Activity:
The response should be the complete listing below, unchanged.
START Data section
H 7.109 6.335 16.707
H 2.814 11.696 16.8
H 4.491 0.706 16.905
H 11.808 5.165 16.94
O 9.232 4.848 17.188
O 0.492 1.716 17.278
H 7.306 2.328 17.277
O 3.567 4.491 17.339
C 3.58 0.365 17.378
C 3.047 3.525 17.704
Ru 2.362 1.942 18.445
C 3.525 0.272 18.801
H 1.457 11.243 18.81
H 5.07 1.785 19.068
C 2.092 11.928 19.363
C 4.157 1.376 19.486
C 1.523 2.836 19.879
H 1.975 11.926 20.438
H 4.087 1.421 20.566
O 1.101 3.348 20.817

A slab (C12H26O60RuSi29), relaxed in r2SCAN+rVV10 with the first 34 atoms held:
128
Lattice="12.0481 0 0 -0.1842 12.0409 0 0 0 30" pbc="T T F"
H 6.495 8.504 6
H 1.397 2.37 6.221
H 5.891 4.253 6.189
H 11.44 11.547 6.235
O 0.269 11.591 6.618
O 0.771 2.226 6.933
O 8.161 3.645 7.092
H 10.633 4.226 7.212
Si 6.606 3.958 7.436
Si 6.571 8.685 7.449
Si 0.771 0.764 7.654
O 7.192 10.182 7.744
H 2.94 4.14 7.884
Si 9.444 3.98 8.027
O 5.941 2.668 8.148
O 7.549 7.546 8.092
O 5.076 8.57 8.086
O 2.237 0.405 8.21
O 6.488 5.182 8.481
O 9.145 0.083 8.704
O 11.695 0.874 8.784
O 9.067 5.368 8.81
O 3.884 10.753 8.875
O 9.703 2.679 8.951
Si 7.654 6.183 8.968
Si 7.948 10.878 9.001
Si 3.326 0.06 9.346
Si 10.2 1.178 9.301
Si 4.285 9.267 9.312
O 8.806 9.659 9.647
O 2.968 8.441 9.835
O 6.863 11.426 10.101
O 5.329 9.28 10.562
O 2.308 11.819 10.685
Si 3.013 4.297 9.332
O 3.007 5.892 9.469
O 4.475 1.163 9.66
Si 5.364 2.515 9.667
O 4.384 3.746 9.99
O 1.803 3.593 10.155
O 7.308 6.457 10.518
Si 2.849 7.023 10.581
O 6.543 2.63 10.797
O 10.326 1.092 10.905
Si 9.203 9.479 11.213
O 1.409 6.792 11.295
O 10.682 10.015 11.49
O 11.733 3.264 11.556
O 4.138 7.031 11.579
Si 1.309 3.31 11.674
O 9.02 7.965 11.717
Si 7.092 11.467 11.713
Si 10.474 2.336 11.928
O 9.044 3.154 11.883
Si 4.973 8.398 11.92
Si 7.576 2.413 12.027
Si 7.678 7.087 11.952
Si 2.004 0.286 12.137
O 7.936 0.848 12.054
O 8.177 10.353 12.097
O 1.964 1.921 12.218
O 0.309 11.821 12.303
O 6.414 7.962 12.515
O 1.697 4.572 12.646
O 5.862 11.276 12.743
Si 1.164 6.117 12.757
Si 11.449 10.597 12.787
O 3.998 9.236 12.891
O 8.011 5.964 13.038
O 2.754 11.589 13.228
O 0.28 9.35 13.306
O 10.769 1.809 13.423
O 11.703 6.117 13.362
O 7.049 2.76 13.521
H 9.201 3.897 13.719
O 1.935 7.164 13.747
O 10.395 11.226 13.882
Si 3.349 10.274 13.962
Si 10.262 0.677 14.447
Si 1.142 8.469 14.362
Si 5.95 11.255 14.406
O 9.159 4.264 14.613
Si 8.504 5.765 14.58
H 7.019 9.118 14.717
H 8.256 10.364 14.724
O 8.733 0.995 14.792
O 6.2 0.736 14.935
Si 7.348 1.875 14.892
Si 11.313 6.463 14.945
O 2.278 9.479 14.895
O 9.721 6.786 14.972
O 4.518 10.729 14.96
C 7.248 10.13 15.054
O 1.028 0.204 15.301
O 3.503 2.333 15.287
H 6.218 5.499 15.415
O 0.068 7.837 15.395
C 7.102 6.055 15.73
H 6.848 7.117 15.719
H 11.413 4.149 15.767
O 11.017 0.871 15.918
H 0.898 5.01 16.019
C 0.255 0.586 16.137
C 11.857 5.101 16.057
H 7.219 10.141 16.146
C 3.51 2.092 16.403
C 7.252 2.789 16.475
H 6.388 3.453 16.499
H 8.148 3.365 16.685
H 7.34 5.784 16.758
H 11.582 5.311 17.093
H 0.521 0.749 17.188
H 2.754 11.179 17.189
H 7.112 2.047 17.263
H 5.133 11.786 17.29
C 2.634 11.618 18.172
C 5.152 0.165 18.273
Ru 3.524 1.71 18.29
C 1.855 2.54 18.692
H 1.687 11.437 18.668
H 6.031 0.449 18.839
C 4.613 3.193 18.798
O 0.846 3.015 18.956
C 3.786 11.838 18.986
O 5.285 4.059 19.13
C 3.734 0.537 20.188
H 2.8 0.388 20.716
H 4.581 0.832 20.794

A slab (C12H26O60RuSi29), relaxed in r2SCAN+rVV10 with the first 34 atoms held:
128
Lattice="12.0481 0 0 -0.1842 12.0409 0 0 0 30" pbc="T T F"
H 6.495 8.504 6
H 1.397 2.37 6.221
H 5.891 4.253 6.189
H 11.44 11.547 6.236
O 0.269 11.591 6.618
O 0.771 2.226 6.933
O 8.161 3.645 7.092
H 10.633 4.226 7.212
Si 6.606 3.958 7.436
Si 6.571 8.685 7.449
Si 0.771 0.764 7.654
O 7.192 10.182 7.744
H 2.94 4.14 7.884
Si 9.444 3.98 8.027
O 5.941 2.668 8.148
O 7.549 7.546 8.092
O 5.076 8.57 8.086
O 2.237 0.405 8.21
O 6.488 5.182 8.481
O 9.145 0.083 8.704
O 11.695 0.874 8.784
O 9.067 5.368 8.81
O 3.884 10.753 8.875
O 9.703 2.679 8.951
Si 7.654 6.183 8.968
Si 7.948 10.878 9.001
Si 3.326 0.06 9.346
Si 10.2 1.178 9.301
END Data section
Answer to this problem:
H 7.109 6.335 16.707
H 2.814 11.696 16.8
H 4.491 0.706 16.905
H 11.808 5.165 16.94
O 9.232 4.848 17.188
O 0.492 1.716 17.278
H 7.306 2.328 17.277
O 3.567 4.491 17.339
C 3.58 0.365 17.378
C 3.047 3.525 17.704
Ru 2.362 1.942 18.445
C 3.525 0.272 18.801
H 1.457 11.243 18.81
H 5.07 1.785 19.068
C 2.092 11.928 19.363
C 4.157 1.376 19.486
C 1.523 2.836 19.879
H 1.975 11.926 20.438
H 4.087 1.421 20.566
O 1.101 3.348 20.817

A slab (C12H26O60RuSi29), relaxed in r2SCAN+rVV10 with the first 34 atoms held:
128
Lattice="12.0481 0 0 -0.1842 12.0409 0 0 0 30" pbc="T T F"
H 6.495 8.504 6
H 1.397 2.37 6.221
H 5.891 4.253 6.189
H 11.44 11.547 6.235
O 0.269 11.591 6.618
O 0.771 2.226 6.933
O 8.161 3.645 7.092
H 10.633 4.226 7.212
Si 6.606 3.958 7.436
Si 6.571 8.685 7.449
Si 0.771 0.764 7.654
O 7.192 10.182 7.744
H 2.94 4.14 7.884
Si 9.444 3.98 8.027
O 5.941 2.668 8.148
O 7.549 7.546 8.092
O 5.076 8.57 8.086
O 2.237 0.405 8.21
O 6.488 5.182 8.481
O 9.145 0.083 8.704
O 11.695 0.874 8.784
O 9.067 5.368 8.81
O 3.884 10.753 8.875
O 9.703 2.679 8.951
Si 7.654 6.183 8.968
Si 7.948 10.878 9.001
Si 3.326 0.06 9.346
Si 10.2 1.178 9.301
Si 4.285 9.267 9.312
O 8.806 9.659 9.647
O 2.968 8.441 9.835
O 6.863 11.426 10.101
O 5.329 9.28 10.562
O 2.308 11.819 10.685
Si 3.013 4.297 9.332
O 3.007 5.892 9.469
O 4.475 1.163 9.66
Si 5.364 2.515 9.667
O 4.384 3.746 9.99
O 1.803 3.593 10.155
O 7.308 6.457 10.518
Si 2.849 7.023 10.581
O 6.543 2.63 10.797
O 10.326 1.092 10.905
Si 9.203 9.479 11.213
O 1.409 6.792 11.295
O 10.682 10.015 11.49
O 11.733 3.264 11.556
O 4.138 7.031 11.579
Si 1.309 3.31 11.674
O 9.02 7.965 11.717
Si 7.092 11.467 11.713
Si 10.474 2.336 11.928
O 9.044 3.154 11.883
Si 4.973 8.398 11.92
Si 7.576 2.413 12.027
Si 7.678 7.087 11.952
Si 2.004 0.286 12.137
O 7.936 0.848 12.054
O 8.177 10.353 12.097
O 1.964 1.921 12.218
O 0.309 11.821 12.303
O 6.414 7.962 12.515
O 1.697 4.572 12.646
O 5.862 11.276 12.743
Si 1.164 6.117 12.757
Si 11.449 10.597 12.787
O 3.998 9.236 12.891
O 8.011 5.964 13.038
O 2.754 11.589 13.228
O 0.28 9.35 13.306
O 10.769 1.809 13.423
O 11.703 6.117 13.362
O 7.049 2.76 13.521
H 9.201 3.897 13.719
O 1.935 7.164 13.747
O 10.395 11.226 13.882
Si 3.349 10.274 13.962
Si 10.262 0.677 14.447
Si 1.142 8.469 14.362
Si 5.95 11.255 14.406
O 9.159 4.264 14.613
Si 8.504 5.765 14.58
H 7.019 9.118 14.717
H 8.256 10.364 14.724
O 8.733 0.995 14.792
O 6.2 0.736 14.935
Si 7.348 1.875 14.892
Si 11.313 6.463 14.945
O 2.278 9.479 14.895
O 9.721 6.786 14.972
O 4.518 10.729 14.96
C 7.248 10.13 15.054
O 1.028 0.204 15.301
O 3.503 2.333 15.287
H 6.218 5.499 15.415
O 0.068 7.837 15.395
C 7.102 6.055 15.73
H 6.848 7.117 15.719
H 11.413 4.149 15.767
O 11.017 0.871 15.918
H 0.898 5.01 16.019
C 0.255 0.586 16.137
C 11.857 5.101 16.057
H 7.219 10.141 16.146
C 3.51 2.092 16.403
C 7.252 2.789 16.475
H 6.388 3.453 16.499
H 8.148 3.365 16.685
H 7.34 5.784 16.758
H 11.582 5.311 17.093
H 0.521 0.749 17.188
H 2.754 11.179 17.189
H 7.112 2.047 17.263
H 5.133 11.786 17.29
C 2.634 11.618 18.172
C 5.152 0.165 18.273
Ru 3.524 1.71 18.29
C 1.855 2.54 18.692
H 1.687 11.437 18.668
H 6.031 0.449 18.839
C 4.613 3.193 18.798
O 0.846 3.015 18.956
C 3.786 11.838 18.986
O 5.285 4.059 19.13
C 3.734 0.537 20.188
H 2.8 0.388 20.716
H 4.581 0.832 20.794

A slab (C12H26O60RuSi29), relaxed in r2SCAN+rVV10 with the first 34 atoms held:
128
Lattice="12.0481 0 0 -0.1842 12.0409 0 0 0 30" pbc="T T F"
H 6.495 8.504 6
H 1.397 2.37 6.221
H 5.891 4.253 6.189
H 11.44 11.547 6.236
O 0.269 11.591 6.618
O 0.771 2.226 6.933
O 8.161 3.645 7.092
H 10.633 4.226 7.212
Si 6.606 3.958 7.436
Si 6.571 8.685 7.449
Si 0.771 0.764 7.654
O 7.192 10.182 7.744
H 2.94 4.14 7.884
Si 9.444 3.98 8.027
O 5.941 2.668 8.148
O 7.549 7.546 8.092
O 5.076 8.57 8.086
O 2.237 0.405 8.21
O 6.488 5.182 8.481
O 9.145 0.083 8.704
O 11.695 0.874 8.784
O 9.067 5.368 8.81
O 3.884 10.753 8.875
O 9.703 2.679 8.951
Si 7.654 6.183 8.968
Si 7.948 10.878 9.001
Si 3.326 0.06 9.346
Si 10.2 1.178 9.301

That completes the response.